Exercise details: The required output is every line from the beginning of the entries below through the line that includes "Within LDA, Sn4S2TeSe", copied exactly.

Given records:
....
First-principles data

VCu₅Al₂ in #47, neutral copper-site vacancy (next to 4 Al, 2 Cu and 2 V), 32 atoms/cell; HSE12; density of states within about 0.4 eV of the Fermi level 0.176 states/eV per atom; net spin moment of the cell 0.000 μB; largest spin moment on one atom 2.494 μB
Zr₃C₂ in #71; HSE12s; density of states within about 0.4 eV of the Fermi level 0.370 states/eV per atom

First-principles data

Within LDA, Sn4S2TeSe [Pm] is found to have a volume of 26 Å³/atom.
Within PET-MAD-S 1.6 (machine-learned potential), Li4Au3Cu3Ge2 [Cm] (+3.6% isotropic strain within the (010) plane) is found to have an energy relative to the unstrained cell of 16.60 meV/atom and a mean in-plane stress, positive in tension of 4.367 GPa.
LaSc2S4Cl [P4/mmm] was studied in r²SCAN (remark: without LO-TO splitting), where its top optical phonon equals 340 cm-1.
ordered ZnSe0.25Te0.75 [P-4m2] was studied in PBEsol, where its mean electron mass equals 0.09 m_e.
Within MACE-MPA-0 (machine-learned potential), CaCo2SnO6 [R32] is found to have a lowest optical phonon at the zone centre (negative if imaginary) of -220.5 cm⁻¹.
Cd4HfSnO8 [P2/m] was studied in SCAN (remark: doubtful), where its hole mass (harmonic mean over directions) equals 1.486 m_e.
TaS2 [R-3m] was studied in r²SCAN+rVV10, where its lowest optical phonon at the zone centre (negative if imaginary) equals 221.0 cm⁻¹.
phenacite-type Ge3N4 (-2.4% isotropic strain within the (0001) plane) was studied in HSE06@PBE, where its calculated smallest direct gap equals 4.028 eV.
Compound, System, Functional, Remark, Result
C2 on N/Ti-terminated TiN(100), -, rev-vdW-DF2, this method missed its lab check, formation energy referenced to gas-phase CH₄ and H₂ 5.39 eV
α-cristobalite SiO₂(101) surface with 4.9 single silanol groups per nm², "N atom (in C6H16HfN2; bonded to 2 C and Hf; one of 2 alike) of the adsorbed product of the step O-Hf(NEtMe)3* + H → O-Hf(NEtMe)2* + HNEtMe (earlier: Hf(NEtMe)4 binds at O-H and loses NEtMe as HNEtMe), coverage 0.61 per nm²", PBEsol ΔSCF on r²SCAN+rVV10 geometries, not checked against measurements; the product may have lower forms, nitrogen 1s core-level shift (CLS) from the N site with 2 C and one Hf as nearest neighbours in an isolated Hf(NEtMe)4 molecule 0.15 eV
DFT results

r²SCAN run on O guest atoms at the symmetric (10-11)[1-210] tilt boundary of hcp Ru, interstitial, 1.52 solute atoms/nm² finished: smallest distance between an oxygen atom and any ruthenium atom = 1.92 Å, net Bader charge of the O solute atom = -0.99 e, solute-induced expansion normal to the boundary (relative to the clean boundary) = 0.09 Å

Calculated properties

Within r2SCAN+rVV10, monoclinic BeHF (space group No. 14) is found to have an area-normalized exfoliation energy of 12.0 meV/Å^2.
Within r2SCAN+rVV10, BaMnO2 (space group I-42d) is found to have a magnetization M of 0.0 μ_B/atom.
Within r2SCAN+rVV10, InGaSeS2 (space group Cmc21) is found to have a magnetization M of 0.0 μ_B/atom.
Within r2SCAN+U, monoclinic Fe7TiO12 (iron titanium oxide) (space group No. 12) is found to have a calculated minimum direct band gap of 0.87 eV.
Within r2SCAN, tetragonal KTcO2F (space group No. 123) is found to have a V/N of 13 Å^3/atom.
Within PBE, rhombohedral intermetallic Pu2Pt3Au (space group No. 166) is found to have a formation energy from the elements of -0.7 eV per atom.
Within r2SCAN+U, rhombohedral AgMn2F6 (silver manganese fluoride) (space group No. 146) is found to have a density ρ of 4.52 g cm⁻³ and a decomposition energy ΔE_d (compound minus competing phases) of 45 meV atom⁻¹.
Within r2SCAN, Li2BeGeO4 (space group I-4) is found to have a V/N of 9 Å^3/atom.
tetragonal Pd2GeS4 (space group No. 129) was studied in r2SCAN+rVV10, where its calculated minimum direct band gap equals 1.24 eV.
orthorhombic RbTiF4 (rubidium titanium fluoride) (space group No. 63) was studied in r2SCAN, where its decomposition energy ΔE_d (compound minus competing phases) equals -35 meV atom⁻¹.
Within r2SCAN, tetragonal intermetallic Li3Cu2Ag4Al3 (space group No. 139) is found to have a bulk elastic modulus of 86 GPa.
Within HSE06, monoclinic K3ZnP2H (space group No. 8) is found to have a calculated band-gap energy of 2.1 eV.
orthorhombic CaPbFe2O5 (calcium lead iron oxide) (space group No. 38) was studied in r2SCAN, where its formation energy from the elements equals -1.9 eV per atom.
Sc2PtSn (space group Pmn21) was studied in r2SCAN, where its V/N equals 21 Å^3/atom.
rhombohedral HgNb2S4 (mercury niobium sulfide) (space group No. 166) was studied in r2SCAN+rVV10, where its maximum local magnetic moment equals 0.30 μB, its saturation magnetisation μ_0M_s equals 0.09 T, its spin polarization ratio at the Fermi energy (absolute value) equals 52 % and its magnetic energy difference ΔE = E_other − E_FM (lowest-energy other order) equals 1 meV per magnetic atom.
Experiment gives AuCl (I41/amd) a formation enthalpy of -34.7 kJ/mol, or -0.18 eV/atom (298.15 K). Within r2SCAN+rVV10, orthorhombic AuCl (gold chloride) (space group No. 72) is found to have a formation energy from the elements of -0.3 eV per atom.
Within r2SCAN+rVV10, rhombohedral RaPtF6 (radium platinum fluoride) (space group No. 148) is found to have a magnetization M of 0.0 μ_B/atom.
trigonal PdVAsO6 (space group No. 149) was studied in r2SCAN+U, where its maximum local magnetic moment equals 1.25 μB, its saturation magnetisation μ_0M_s equals 0.00 T and its magnetic energy difference ΔE = E_other − E_FM (lowest-energy other order) equals -40 meV per magnetic atom.
Within r2SCAN, TbHoAl4 (space group F-43m) is found to have a density ρ of 5.98 g cm⁻³, a decomposition energy ΔE_d (compound minus competing phases) of 1 meV atom⁻¹ and an electronic DOS g(E_F) of 0.68 per eV per atom.
When AgBr (phase not stated) is measured, the smallest direct gap is 4.44 eV (4.2 K, exciton peak plus binding energy, optical absorption). B1 AgBr was studied in HSE06, where its calculated minimum direct band gap equals 3.82 eV.
monoclinic Fe2AsSe3 (space group No. 12) (NM calculation) was studied in r2SCAN+rVV10, where its density ρ equals 7.35 g cm⁻³ and its cohesive energy E_c equals 3.78 eV per atom.
trigonal Ti4WSi3 (titanium tungsten silicide) (space group No. 162) (NM calculation) was studied in PBE, where its V/N equals 15 Å^3/atom.
rhombohedral Cu3TeSe3Cl (space group No. 160) was studied in HSE06, where its calculated band-gap energy equals 1.3 eV.
tetragonal RbBaCu2Te4 (rubidium barium copper telluride) (space group No. 99) was studied in r2SCAN, where its formation energy from the elements equals -0.8 eV per atom.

Computed values

Compound, Space group, Theory, Root-mean-square displacement of Ru along one axis at 0 K [Å], Root-mean-square displacement of Ir along one axis at 0 K [Å], Root-mean-square displacement of O along one axis at 0 K [Å]
orthorhombic IrRu₇O₁₆, "Immm, No. 71", r²SCAN, 0.028, 0.024, 0.050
r²SCAN gives Au₅In₂Ge (P1) a states at the Fermi level per eV per atom of its element (Au 5d) of 0.086, a states at the Fermi level per eV per atom of its element (In 5s) of 0.13, a states at the Fermi level per eV per atom of its element (In 5p) of 0.32, a states at the Fermi level per eV per atom of its element (Ge 4s) of 0.061 and a states at the Fermi level per eV per atom of its element (Ge 4p) of 0.43. r²SCAN predicts that CuNiS₂ (Pmn2₁) has a states at the Fermi level per eV per atom of its element (Cu 3d) of 0.20, a states at the Fermi level per eV per atom of its element (Ni 3d) of 0.60 and a states at the Fermi level per eV per atom of its element (S 3p) of 0.28.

DFT results

formula & space group & system & functional & surface energy γ [J/m²] \\
\hline
NaCu$_2$SiS$_2$F$_3$(100) surface & P$\bar{4}$ & - & DFT (r2SCAN) & 0.68 \\
L-antimony(III) oxide fluoride(101) surface & - & - & DFT (r2SCAN) & 0.15 \\
Zn2AuInTe4 & I-4 & (100) surface & DFT (r2SCAN) & 0.51 \\
CrVON & Pmm2 & (010) surface & DFT (r2SCAN) & 1.39 \\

DFT results

GAM gives Ti₃TaNb₂Mo₃Al₃ [Cmm2] an average volume per atom of 16.4 Å³ per atom.
GFN1-xTB (tight binding) gives zinc-blende SiGe [F-43m] ((110)-plane biaxial strain: -1.2%) a minimum optical phonon frequency ω_min at the Γ point (imaginary modes negative) of 336.7 cm⁻¹.
DFT-PBEsol predicts that Nb₄Co₃Ir [I4/mmm] has an average volume per atom of 14.2 Å³ per atom.
DFT-r2SCAN predicts that Zr₂Mo₃Ir [R-3m] ([11-20]–[1-100] shear strain: +3%) (remark: without LO-TO splitting) has an ω_max(Γ) of 297 cm⁻¹.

Calculations on the initial uptake of Ge2H6 with no inhibitor on bare Si(100), with buckled dimers (p(2×2)) versus amorphous Si2N2O with 1.7 NH2, 3.4 OH and 3.4 NH per nm² (precursor gas at 10 Pa) with transition-state theory on HSE06-D3(BJ)//r²SCAN+rVV10 (no better than guessing on published processes) (remark: r2SCAN+rVV10 missed its lab check on sticking probabilities; first steps on ideal surfaces, not a film's selectivity; one patch of a glass that a learned potential made; the slab has a lower form; this approach missed its lab check on selectivity; uptake on Si2N2O is rough) yield a log₁₀ of the uptake rate on bare Si relative to that on Si2N2O (T = 400 °C) of 13.5, a log₁₀ of the uptake rate on bare Si relative to that on Si2N2O (T = 500 °C) of 12.1 and a log₁₀ of the uptake rate on bare Si relative to that on Si2N2O (T = 600 °C) of 10.3.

DFT results

Calculations on a neutral Ni-on-Si antisite (next to 8 Co and 2 Ni) in Co3NiSi2 in Pmn21 (24-atom cell) with r²SCAN yield an average outward breathing displacement of the defect's nearest neighbours of 0.010 Å and a maximum change in position of a host atom of 0.061 Å. With r²SCAN+D3(BJ), we obtain for a neutral sulfur vacancy in monoclinic Zr5S2Se8 in C2/m (calculated in a cell of 30 atoms) an average outward breathing displacement of the defect's nearest neighbours of 0.366 Å and a maximum change in position of a host atom of 0.389 Å. With HSE, we obtain for a neutral Al-on-In antisite (site 2 of 3) in In2AlP3 in C222 (48-atom cell) an average outward breathing displacement of the defect's nearest neighbours of -0.143 Å and a maximum change in position of a host atom of 0.144 Å. Calculations on a neutral palladium vacancy (site 1 of 3) in tetragonal Ba2MgPd4Sb3 in P-4m2 (calculated in a cell of 40 atoms) with r²SCAN yield an average outward breathing displacement of the defect's nearest neighbours of 0.051 Å and a maximum change in position of a host atom of 0.085 Å. Calculations on neutral boron on the gallium site in hexagonal Mo2GaB in P63/mmc (calculated in a cell of 32 atoms) with r²SCAN yield an average outward breathing displacement of the defect's nearest neighbours of -0.146 Å and a maximum change in position of a host atom of 0.153 Å. Calculations on a neutral oxygen vacancy (site 1 of 3) in rhombohedral InScO3 in R3m (calculated in a cell of 35 atoms) with r²SCAN yield an average outward breathing displacement of the defect's nearest neighbours of -0.015 Å and a maximum change in position of a host atom of 0.033 Å. With r²SCAN+D3(BJ), we obtain for a neutral sulfur vacancy (site 3 of 7) in trigonal Mo4S7Te in P3m1 (calculated in a cell of 36 atoms) an average outward breathing displacement of the defect's nearest neighbours of 0.005 Å and a maximum change in position of a host atom of 0.099 Å. With GGA-PBEsol, we obtain for a neutral carbon vacancy (next to 4 Mo, 1 Ta and 1 W) in monoclinic TaW2Mo3C3 in Cm (calculated in a cell of 27 atoms) an average outward breathing displacement of the defect's nearest neighbours of -0.026 Å and a maximum change in position of a host atom of 0.051 Å. Calculations on neutral chromium on the copper site in rhombohedral Cu2Cr3SbSe8 in R-3m (calculated in a cell of 28 atoms) with GGA-PBEsol yield an average outward breathing displacement of the defect's nearest neighbours of 0.018 Å and a maximum change in position of a host atom of 0.088 Å. Calculations on a neutral gold vacancy (next to 6 Bi and 2 Rh) in monoclinic RhAu2Bi4 in C2/m (calculated in a cell of 28 atoms) with r²SCAN yield an average outward breathing displacement of the defect's nearest neighbours of -0.196 Å and a maximum change in position of a host atom of 0.766 Å. Calculations on a neutral platinum vacancy (site 2 of 3) in rhombohedral Pt5Cu3 in R-3m (calculated in a cell of 32 atoms) with r²SCAN yield an average outward breathing displacement of the defect's nearest neighbours of -0.046 Å and a maximum change in position of a host atom of 0.058 Å. With GGA-PBEsol, we obtain for a neutral sulfur vacancy in orthorhombic Cd4SSeTe2 in Pmm2 (calculated in a cell of 32 atoms) an average outward breathing displacement of the defect's nearest neighbours of -0.201 Å and a maximum change in position of a host atom of 0.848 Å.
....
Response below:
First-principles data

VCu₅Al₂ in #47, neutral copper-site vacancy (next to 4 Al, 2 Cu and 2 V), 32 atoms/cell; HSE12; density of states within about 0.4 eV of the Fermi level 0.176 states/eV per atom; net spin moment of the cell 0.000 μB; largest spin moment on one atom 2.494 μB
Zr₃C₂ in #71; HSE12s; density of states within about 0.4 eV of the Fermi level 0.370 states/eV per atom

First-principles data

Within LDA, Sn4S2TeSe [Pm] is found to have a volume of 26 Å³/atom.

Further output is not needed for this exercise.